▶ Task details: Look through the entries below and return all lines including the word "tetragonal".

[Extracted data entries]

With DFT (r2SCAN), we obtain for orthorhombic Co₂ScCP (space group Cmcm, no. 63) an electron occupation of the 3d subshell per scandium atom of 1.9, an electron occupation of the 3d subshell per cobalt atom of 7.9, an occupied Co 3d band center relative to the Fermi level of -2.76 eV, an electron occupation of the 2p subshell per carbon atom of 3.3, an occupied C 2p band center relative to the Fermi level of -4.55 eV and an electron occupation of the 3p subshell per phosphorus atom of 3.7.
With DFT (r2SCAN), we obtain for triclinic RhGeF₆ (space group P1̄, no. 2) an electron occupation of the 4d subshell per rhodium atom of 7.4, an occupied Rh 4d band centre relative to the VBM of -0.83 eV, an electron occupation of the 4s subshell per germanium atom of 0.5, an occupied Ge 4s band centre relative to the VBM of -10.07 eV, an electron occupation of the 4p subshell per germanium atom of 0.7 and an occupied Ge 4p band centre relative to the VBM of -7.27 eV.
Calculations on monoclinic InCu₂Mg₈ (space group C2/m, no. 12) with DFT (r2SCAN) yield an electron occupation of the 3d subshell per copper atom of 9.9, an occupied Cu 3d band center relative to the Fermi level of -3.43 eV, an electron occupation of the 5s subshell per indium atom of 1.7, an occupied In 5s band center relative to the Fermi level of -5.69 eV, an electron occupation of the 5p subshell per indium atom of 3.7 and an occupied In 5p band center relative to the Fermi level of -2.44 eV.
Calculations on YAuGa (space group P63/mmc) with DFT (r2SCAN) yield an electron occupation of the 4d subshell per yttrium atom of 2.0, an occupied Y 4d band center relative to the Fermi level of -2.73 eV, an electron occupation of the 5d subshell per gold atom of 9.5, an occupied Au 5d band center relative to the Fermi level of -5.25 eV, an electron occupation of the 4s subshell per gallium atom of 1.3 and an occupied Ga 4s band center relative to the Fermi level of -6.77 eV.
Calculations on CaGa2(SeO3)4 (space group P-1) with DFT (r2SCAN) yield an electron occupation of the 2p subshell per oxygen atom of 4.9 and an occupied O 2p band centre relative to the VBM of -2.70 eV.
Calculations on monoclinic CdPbI₄ (space group C2/m, no. 12) with r2SCAN+rVV10 yield an electron occupation of the 6s subshell per lead atom of 2.0, an occupied Pb 6s band centre relative to the VBM of -6.93 eV, an electron occupation of the 6p subshell per lead atom of 1.6, an electron occupation of the 4d subshell per cadmium atom of 10, an occupied Cd 4d band centre relative to the VBM of -8.11 eV and an electron occupation of the 5p subshell per iodine atom of 5.4.
Calculations on monoclinic ThCu₂Rb₂S₄ (space group C2/m, no. 12) with DFT (r2SCAN) yield an electron occupation of the 4p subshell per rubidium atom of 6.0, an occupied Rb 4p band centre relative to the VBM of -11.65 eV, an electron occupation of the 3d subshell per copper atom of 9.7, an occupied Cu 3d band centre relative to the VBM of -1.87 eV, an electron occupation of the 6d subshell per thorium atom of 2.4 and an electron occupation of the 5f subshell per thorium atom of 0.7.
Calculations on tetragonal PtPdRhFe (space group I4̄m2, no. 119) with DFT (r2SCAN) yield an electron occupation of the 3d subshell per iron atom of 6.4, an occupied Fe 3d band center relative to the Fermi level of -3.72 eV, an electron occupation of the 4d subshell per rhodium atom of 8.3, an occupied Rh 4d band center relative to the Fermi level of -2.68 eV, an electron occupation of the 4d subshell per palladium atom of 9.2 and an occupied Pd 4d band center relative to the Fermi level of -3.45 eV.
Calculations on tetragonal BiPtMg₂ (space group P4/mmm, no. 123) with DFT (r2SCAN) yield an electron occupation of the 5d subshell per platinum atom of 9.5, an occupied Pt 5d band center relative to the Fermi level of -3.37 eV, an electron occupation of the 6s subshell per bismuth atom of 1.9, an occupied Bi 6s band center relative to the Fermi level of -11.07 eV, an electron occupation of the 6p subshell per bismuth atom of 3.8 and an occupied Bi 6p band center relative to the Fermi level of -3.10 eV.
With DFT (r2SCAN), we obtain for tetragonal SnIr₅Mg₂B₂ (space group P4/mbm, no. 127) an electron occupation of the 2p subshell per boron atom of 2.6 and an occupied B 2p band center relative to the Fermi level of -5.48 eV.
With DFT (r2SCAN), we obtain for monoclinic CuC₂N₈·H₂O (space group C2/c, no. 15) an electron occupation of the 2p subshell per nitrogen atom of 3.2, an occupied N 2p band centre relative to the VBM of -4.43 eV, an electron occupation of the 1s subshell per hydrogen atom of 0.3 and an occupied H 1s band centre relative to the VBM of -7.28 eV.
Calculations on K2CuGa3Se6 (space group C2/c) with r2SCAN+rVV10 yield an electron occupation of the 3p subshell per potassium atom of 6.0, an occupied K 3p band centre relative to the VBM of -13.94 eV, an electron occupation of the 3d subshell per copper atom of 9.8, an occupied Cu 3d band centre relative to the VBM of -1.19 eV, an electron occupation of the 4s subshell per gallium atom of 1.0 and an occupied Ga 4s band centre relative to the VBM of -7.41 eV.
Calculations on Nb4GeC2 (space group Cmcm) with DFT (r2SCAN) yield an electron occupation of the 4d subshell per niobium atom of 4.1, an occupied Nb 4d band center relative to the Fermi level of -3.33 eV, an electron occupation of the 4s subshell per germanium atom of 1.2, an occupied Ge 4s band center relative to the Fermi level of -9.96 eV, an electron occupation of the 4p subshell per germanium atom of 2.9 and an occupied Ge 4p band center relative to the Fermi level of -3.88 eV.
With DFT (r2SCAN), we obtain for ScIr2Sn2 (space group Pmmn) an electron occupation of the 3d subshell per scandium atom of 1.8, an occupied Sc 3d band center relative to the Fermi level of -2.64 eV, an electron occupation of the 5d subshell per iridium atom of 8.2, an occupied Ir 5d band center relative to the Fermi level of -2.93 eV, an electron occupation of the 5s subshell per tin atom of 1.4 and an occupied Sn 5s band center relative to the Fermi level of -8.13 eV.
Calculations on monoclinic C₁₅H₁₄ClN₅O₄ (space group C2/c, no. 15) with r2SCAN+rVV10 yield an electron occupation of the 2p subshell per carbon atom of 2.7, an occupied C 2p band centre relative to the VBM of -5.44 eV, an electron occupation of the 1s subshell per hydrogen atom of 0.6, an occupied H 1s band centre relative to the VBM of -6.64 eV, an electron occupation of the 2p subshell per oxygen atom of 4.7 and an occupied O 2p band centre relative to the VBM of -4.21 eV.
Calculations on CaCuO2 (space group P21/m) with r2SCAN+U yield an electron occupation of the 3d subshell per copper atom of 9.2, an occupied Cu 3d band centre relative to the VBM of -3.37 eV, an electron occupation of the 2p subshell per oxygen atom of 5.3 and an occupied O 2p band centre relative to the VBM of -1.96 eV.
With DFT (r2SCAN), we obtain for tetragonal InZnMg₆ (space group P4/mmm, no. 123) an electron occupation of the 3d subshell per zinc atom of 10, an occupied Zn 3d band center relative to the Fermi level of -7.39 eV, an electron occupation of the 5s subshell per indium atom of 1.7, an occupied In 5s band center relative to the Fermi level of -5.62 eV, an electron occupation of the 5p subshell per indium atom of 3.6 and an occupied In 5p band center relative to the Fermi level of -2.53 eV.
Calculations on rhombohedral Al₂Au₄AgMn (space group R3̄m, no. 166) with DFT (r2SCAN) yield an electron occupation of the 3d subshell per manganese atom of 5.6, an occupied Mn 3d band center relative to the Fermi level of -3.36 eV, an electron occupation of the 4d subshell per silver atom of 9.8, an occupied Ag 4d band center relative to the Fermi level of -5.02 eV, an electron occupation of the 5d subshell per gold atom of 9.7 and an occupied Au 5d band center relative to the Fermi level of -5.35 eV.
Calculations on Hf4GaC2Se (space group P-6m2) with DFT (r2SCAN) yield an electron occupation of the 5d subshell per hafnium atom of 2.9, an occupied Hf 5d band center relative to the Fermi level of -3.36 eV, an electron occupation of the 4s subshell per gallium atom of 1.2, an occupied Ga 4s band center relative to the Fermi level of -5.95 eV, an electron occupation of the 4p subshell per gallium atom of 2.2 and an occupied Ga 4p band center relative to the Fermi level of -2.15 eV.
With DFT (r2SCAN), we obtain for monoclinic HoDyO₂Te (space group P2₁/m, no. 11) an electron occupation of the 5d subshell per dysprosium atom of 1.4, an occupied Dy 5d band centre relative to the VBM of -4.13 eV, an electron occupation of the 5d subshell per holmium atom of 1.4, an occupied Ho 5d band centre relative to the VBM of -4.08 eV, an electron occupation of the 2p subshell per oxygen atom of 4.9 and an occupied O 2p band centre relative to the VBM of -4.20 eV.
Calculations on cubic ZnIrRhV (space group F4̄3m, no. 216) with DFT (r2SCAN) yield an electron occupation of the 3d subshell per zinc atom of 10 and an occupied Zn 3d band center relative to the Fermi level of -7.60 eV.
With DFT (r2SCAN), we obtain for triclinic Zn₂Pd₁₃ (space group P1̄, no. 2) an electron occupation of the 4d subshell per palladium atom of 9.3, an occupied Pd 4d band center relative to the Fermi level of -2.52 eV, an electron occupation of the 3d subshell per zinc atom of 10 and an occupied Zn 3d band center relative to the Fermi level of -6.93 eV.
Calculations on cubic PtCeRa₂O₆ (space group Fm3̄m, no. 225) with DFT (r2SCAN) yield an electron occupation of the 5d subshell per cerium atom of 1.7, an occupied Ce 5d band centre relative to the VBM of -3.51 eV, an electron occupation of the 4f subshell per cerium atom of 1.0, an occupied Ce 4f band centre relative to the VBM of -1.91 eV, an electron occupation of the 5d subshell per platinum atom of 7.6 and an occupied Pt 5d band centre relative to the VBM of -3.55 eV.
Calculations on monoclinic C₁₃H₁₃BrN₂O₅ (space group P2₁, no. 4) with r2SCAN+rVV10 yield an electron occupation of the 2p subshell per carbon atom of 2.6, an occupied C 2p band centre relative to the VBM of -5.36 eV, an electron occupation of the 1s subshell per hydrogen atom of 0.6, an occupied H 1s band centre relative to the VBM of -6.01 eV, an electron occupation of the 2p subshell per oxygen atom of 4.3 and an occupied O 2p band centre relative to the VBM of -4.45 eV.
With DFT (r2SCAN), we obtain for Mo2CrIr5 (space group Amm2) an electron occupation of the 4d subshell per molybdenum atom of 5.2, an occupied Mo 4d band center relative to the Fermi level of -3.22 eV, an electron occupation of the 3d subshell per chromium atom of 5.0, an occupied Cr 3d band center relative to the Fermi level of -2.39 eV, an electron occupation of the 5d subshell per iridium atom of 7.8 and an occupied Ir 5d band center relative to the Fermi level of -3.83 eV.
Calculations on hexagonal IrMgAs (space group P6̄2m, no. 189) with DFT (r2SCAN) yield an electron occupation of the 5d subshell per iridium atom of 8.2, an occupied Ir 5d band center relative to the Fermi level of -3.27 eV, an electron occupation of the 4s subshell per arsenic atom of 1.7, an occupied As 4s band center relative to the Fermi level of -12.63 eV, an electron occupation of the 4p subshell per arsenic atom of 4.1 and an occupied As 4p band center relative to the Fermi level of -4.88 eV.
With DFT (r2SCAN), we obtain for rhombohedral InGd₃O₆ (space group R3̄, no. 148) an electron occupation of the 5p subshell per indium atom of 0.7, an occupied In 5p band centre relative to the VBM of -2.76 eV, an electron occupation of the 2p subshell per oxygen atom of 4.9 and an occupied O 2p band centre relative to the VBM of -1.54 eV.
Calculations on triclinic Cr₆O₁₁ (space group P1̄, no. 2) with r2SCAN+U yield an electron occupation of the 3d subshell per chromium atom of 4.0, an occupied Cr 3d band center relative to the Fermi level of -3.34 eV, an electron occupation of the 2p subshell per oxygen atom of 4.9 and an occupied O 2p band center relative to the Fermi level of -4.12 eV.
Calculations on hexagonal GaNi₃Nb₂ (space group P6₃/mmc, no. 194) with DFT (r2SCAN) yield an electron occupation of the 4p subshell per gallium atom of 2.6 and an occupied Ga 4p band center relative to the Fermi level of -3.58 eV.
With DFT (r2SCAN), we obtain for Zr2CrIn (space group P4/mmm) an electron occupation of the 4d subshell per zirconium atom of 3.1, an occupied Zr 4d band center relative to the Fermi level of -1.82 eV, an electron occupation of the 3d subshell per chromium atom of 5.1, an occupied Cr 3d band center relative to the Fermi level of -1.56 eV, an electron occupation of the 5s subshell per indium atom of 1.1 and an occupied In 5s band center relative to the Fermi level of -6.20 eV.
Calculations on cubic Pd₃Sb₂S₂ (space group I2₁3, no. 199) with DFT (r2SCAN) yield an electron occupation of the 4d subshell per palladium atom of 9.1, an occupied Pd 4d band center relative to the Fermi level of -3.68 eV, an electron occupation of the 5s subshell per antimony atom of 1.8, an occupied Sb 5s band center relative to the Fermi level of -9.36 eV, an electron occupation of the 5p subshell per antimony atom of 3.0 and an occupied Sb 5p band center relative to the Fermi level of -3.57 eV.
Calculations on rhombohedral AgMg₁₆Sr₂ (space group R3m, no. 160) with DFT (r2SCAN) yield an electron occupation of the 4d subshell per silver atom of 9.9 and an occupied Ag 4d band center relative to the Fermi level of -4.82 eV.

▶ Exercise result:
Calculations on tetragonal PtPdRhFe (space group I4̄m2, no. 119) with DFT (r2SCAN) yield an electron occupation of the 3d subshell per iron atom of 6.4, an occupied Fe 3d band center relative to the Fermi level of -3.72 eV, an electron occupation of the 4d subshell per rhodium atom of 8.3, an occupied Rh 4d band center relative to the Fermi level of -2.68 eV, an electron occupation of the 4d subshell per palladium atom of 9.2 and an occupied Pd 4d band center relative to the Fermi level of -3.45 eV.
Calculations on tetragonal BiPtMg₂ (space group P4/mmm, no. 123) with DFT (r2SCAN) yield an electron occupation of the 5d subshell per platinum atom of 9.5, an occupied Pt 5d band center relative to the Fermi level of -3.37 eV, an electron occupation of the 6s subshell per bismuth atom of 1.9, an occupied Bi 6s band center relative to the Fermi level of -11.07 eV, an electron occupation of the 6p subshell per bismuth atom of 3.8 and an occupied Bi 6p band center relative to the Fermi level of -3.10 eV.
With DFT (r2SCAN), we obtain for tetragonal SnIr₅Mg₂B₂ (space group P4/mbm, no. 127) an electron occupation of the 2p subshell per boron atom of 2.6 and an occupied B 2p band center relative to the Fermi level of -5.48 eV.
With DFT (r2SCAN), we obtain for tetragonal InZnMg₆ (space group P4/mmm, no. 123) an electron occupation of the 3d subshell per zinc atom of 10, an occupied Zn 3d band center relative to the Fermi level of -7.39 eV, an electron occupation of the 5s subshell per indium atom of 1.7, an occupied In 5s band center relative to the Fermi level of -5.62 eV, an electron occupation of the 5p subshell per indium atom of 3.6 and an occupied In 5p band center relative to the Fermi level of -2.53 eV.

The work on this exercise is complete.